What you have to do:
Gather from the material every line that contains the string "found".
▽
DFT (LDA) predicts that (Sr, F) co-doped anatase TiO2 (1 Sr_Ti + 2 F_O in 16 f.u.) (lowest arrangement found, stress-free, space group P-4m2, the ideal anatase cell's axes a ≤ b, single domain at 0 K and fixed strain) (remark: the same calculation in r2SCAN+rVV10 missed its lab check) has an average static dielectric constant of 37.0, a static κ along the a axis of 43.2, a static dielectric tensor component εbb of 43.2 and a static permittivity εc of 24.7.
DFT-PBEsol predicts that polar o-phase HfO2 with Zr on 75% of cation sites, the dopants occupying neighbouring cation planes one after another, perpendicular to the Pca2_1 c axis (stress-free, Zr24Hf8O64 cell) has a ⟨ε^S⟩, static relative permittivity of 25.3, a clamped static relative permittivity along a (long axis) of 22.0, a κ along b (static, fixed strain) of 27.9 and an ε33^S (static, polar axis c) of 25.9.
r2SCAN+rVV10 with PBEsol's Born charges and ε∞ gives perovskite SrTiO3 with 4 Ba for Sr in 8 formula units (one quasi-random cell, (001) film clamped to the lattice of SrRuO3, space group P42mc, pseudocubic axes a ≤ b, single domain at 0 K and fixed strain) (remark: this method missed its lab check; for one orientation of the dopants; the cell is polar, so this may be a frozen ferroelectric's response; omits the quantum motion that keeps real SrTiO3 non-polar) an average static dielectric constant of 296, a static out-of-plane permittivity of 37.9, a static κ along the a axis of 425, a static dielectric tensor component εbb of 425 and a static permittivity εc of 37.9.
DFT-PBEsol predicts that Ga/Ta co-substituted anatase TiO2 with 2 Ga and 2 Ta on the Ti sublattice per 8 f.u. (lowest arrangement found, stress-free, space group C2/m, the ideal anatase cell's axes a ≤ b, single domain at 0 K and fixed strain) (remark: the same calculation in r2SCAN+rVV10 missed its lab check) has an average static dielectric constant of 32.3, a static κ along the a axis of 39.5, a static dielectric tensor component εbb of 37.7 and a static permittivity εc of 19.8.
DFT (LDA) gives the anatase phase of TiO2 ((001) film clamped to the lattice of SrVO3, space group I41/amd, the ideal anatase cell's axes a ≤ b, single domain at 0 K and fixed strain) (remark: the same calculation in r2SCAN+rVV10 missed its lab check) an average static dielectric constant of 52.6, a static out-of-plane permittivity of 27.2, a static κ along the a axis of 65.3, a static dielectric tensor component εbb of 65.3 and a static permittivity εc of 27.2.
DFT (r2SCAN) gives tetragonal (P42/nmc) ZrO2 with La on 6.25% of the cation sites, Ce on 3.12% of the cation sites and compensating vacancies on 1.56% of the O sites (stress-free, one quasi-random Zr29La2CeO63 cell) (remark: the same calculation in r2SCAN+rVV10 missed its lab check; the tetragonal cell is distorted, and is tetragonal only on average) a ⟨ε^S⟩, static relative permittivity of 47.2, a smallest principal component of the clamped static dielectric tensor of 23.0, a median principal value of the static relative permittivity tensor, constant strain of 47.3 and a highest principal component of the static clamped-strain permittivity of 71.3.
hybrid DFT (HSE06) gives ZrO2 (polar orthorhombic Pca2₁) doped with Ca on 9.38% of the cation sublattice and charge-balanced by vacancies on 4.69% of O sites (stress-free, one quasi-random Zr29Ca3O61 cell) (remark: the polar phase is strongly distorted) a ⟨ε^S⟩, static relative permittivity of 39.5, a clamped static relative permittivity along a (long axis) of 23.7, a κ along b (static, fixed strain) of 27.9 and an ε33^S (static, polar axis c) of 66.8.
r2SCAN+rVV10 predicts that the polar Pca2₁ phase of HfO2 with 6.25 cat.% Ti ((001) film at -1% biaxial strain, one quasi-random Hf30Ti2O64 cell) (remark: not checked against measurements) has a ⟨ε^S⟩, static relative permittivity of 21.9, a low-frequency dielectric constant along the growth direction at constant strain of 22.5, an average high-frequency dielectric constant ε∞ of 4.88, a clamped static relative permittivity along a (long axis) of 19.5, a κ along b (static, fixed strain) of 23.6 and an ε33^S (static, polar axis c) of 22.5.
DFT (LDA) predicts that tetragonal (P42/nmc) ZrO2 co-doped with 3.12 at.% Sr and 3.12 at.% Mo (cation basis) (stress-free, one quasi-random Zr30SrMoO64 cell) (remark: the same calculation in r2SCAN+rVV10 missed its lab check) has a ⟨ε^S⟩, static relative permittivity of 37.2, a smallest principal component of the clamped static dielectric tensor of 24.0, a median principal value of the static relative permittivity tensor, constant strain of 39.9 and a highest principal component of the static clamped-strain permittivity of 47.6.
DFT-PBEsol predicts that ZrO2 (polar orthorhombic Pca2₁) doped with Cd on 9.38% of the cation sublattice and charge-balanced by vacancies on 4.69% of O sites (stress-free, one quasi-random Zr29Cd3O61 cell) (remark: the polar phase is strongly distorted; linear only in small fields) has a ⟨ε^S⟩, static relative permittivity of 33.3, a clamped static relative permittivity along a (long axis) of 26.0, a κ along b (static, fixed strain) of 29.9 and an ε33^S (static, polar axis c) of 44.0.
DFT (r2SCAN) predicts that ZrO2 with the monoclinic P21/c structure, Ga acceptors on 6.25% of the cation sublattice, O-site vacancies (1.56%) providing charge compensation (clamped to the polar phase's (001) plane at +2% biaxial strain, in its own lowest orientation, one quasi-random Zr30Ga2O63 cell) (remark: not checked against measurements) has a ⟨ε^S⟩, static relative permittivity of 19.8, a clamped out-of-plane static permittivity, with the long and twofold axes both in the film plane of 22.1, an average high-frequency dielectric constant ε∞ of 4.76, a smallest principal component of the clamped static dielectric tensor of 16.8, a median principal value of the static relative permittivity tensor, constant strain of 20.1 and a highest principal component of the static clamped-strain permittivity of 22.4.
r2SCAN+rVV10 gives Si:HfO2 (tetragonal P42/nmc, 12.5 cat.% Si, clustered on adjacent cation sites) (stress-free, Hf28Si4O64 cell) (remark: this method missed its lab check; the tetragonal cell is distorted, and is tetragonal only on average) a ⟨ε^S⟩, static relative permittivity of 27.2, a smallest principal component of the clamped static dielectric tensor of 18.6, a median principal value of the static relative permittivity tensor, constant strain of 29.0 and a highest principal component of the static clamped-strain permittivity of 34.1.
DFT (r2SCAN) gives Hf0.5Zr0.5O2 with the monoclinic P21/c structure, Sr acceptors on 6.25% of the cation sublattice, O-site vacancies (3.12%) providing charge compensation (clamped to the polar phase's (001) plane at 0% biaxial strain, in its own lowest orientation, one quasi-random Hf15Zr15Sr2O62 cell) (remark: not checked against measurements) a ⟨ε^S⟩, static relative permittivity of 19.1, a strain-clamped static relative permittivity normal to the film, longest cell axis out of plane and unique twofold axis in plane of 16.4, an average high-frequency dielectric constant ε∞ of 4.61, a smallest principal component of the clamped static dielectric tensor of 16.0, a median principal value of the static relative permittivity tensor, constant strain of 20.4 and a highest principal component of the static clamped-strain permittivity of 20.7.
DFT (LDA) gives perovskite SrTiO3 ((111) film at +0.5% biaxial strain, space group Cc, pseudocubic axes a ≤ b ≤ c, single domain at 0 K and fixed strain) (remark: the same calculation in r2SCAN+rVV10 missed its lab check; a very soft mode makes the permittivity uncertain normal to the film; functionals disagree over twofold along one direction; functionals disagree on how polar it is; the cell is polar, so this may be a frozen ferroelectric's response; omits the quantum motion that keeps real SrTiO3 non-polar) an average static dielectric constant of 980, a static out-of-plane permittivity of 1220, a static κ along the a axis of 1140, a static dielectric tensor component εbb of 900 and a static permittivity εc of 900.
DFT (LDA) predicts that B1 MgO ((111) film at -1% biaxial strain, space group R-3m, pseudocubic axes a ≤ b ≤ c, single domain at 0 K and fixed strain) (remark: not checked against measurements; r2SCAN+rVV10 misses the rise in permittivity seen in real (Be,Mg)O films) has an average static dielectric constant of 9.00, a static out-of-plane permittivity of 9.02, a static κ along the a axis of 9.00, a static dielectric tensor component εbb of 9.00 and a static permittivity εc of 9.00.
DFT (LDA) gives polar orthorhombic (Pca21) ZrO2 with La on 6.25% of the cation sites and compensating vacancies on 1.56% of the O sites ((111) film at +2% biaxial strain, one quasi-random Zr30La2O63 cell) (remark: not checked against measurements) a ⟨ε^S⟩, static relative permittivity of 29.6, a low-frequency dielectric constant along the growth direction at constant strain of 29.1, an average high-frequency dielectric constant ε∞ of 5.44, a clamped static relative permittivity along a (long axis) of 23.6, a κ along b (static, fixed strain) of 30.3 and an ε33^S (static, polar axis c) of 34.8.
△
Expected answer:
DFT (LDA) predicts that (Sr, F) co-doped anatase TiO2 (1 Sr_Ti + 2 F_O in 16 f.u.) (lowest arrangement found, stress-free, space group P-4m2, the ideal anatase cell's axes a ≤ b, single domain at 0 K and fixed strain) (remark: the same calculation in r2SCAN+rVV10 missed its lab check) has an average static dielectric constant of 37.0, a static κ along the a axis of 43.2, a static dielectric tensor component εbb of 43.2 and a static permittivity εc of 24.7.
DFT-PBEsol predicts that Ga/Ta co-substituted anatase TiO2 with 2 Ga and 2 Ta on the Ti sublattice per 8 f.u. (lowest arrangement found, stress-free, space group C2/m, the ideal anatase cell's axes a ≤ b, single domain at 0 K and fixed strain) (remark: the same calculation in r2SCAN+rVV10 missed its lab check) has an average static dielectric constant of 32.3, a static κ along the a axis of 39.5, a static dielectric tensor component εbb of 37.7 and a static permittivity εc of 19.8.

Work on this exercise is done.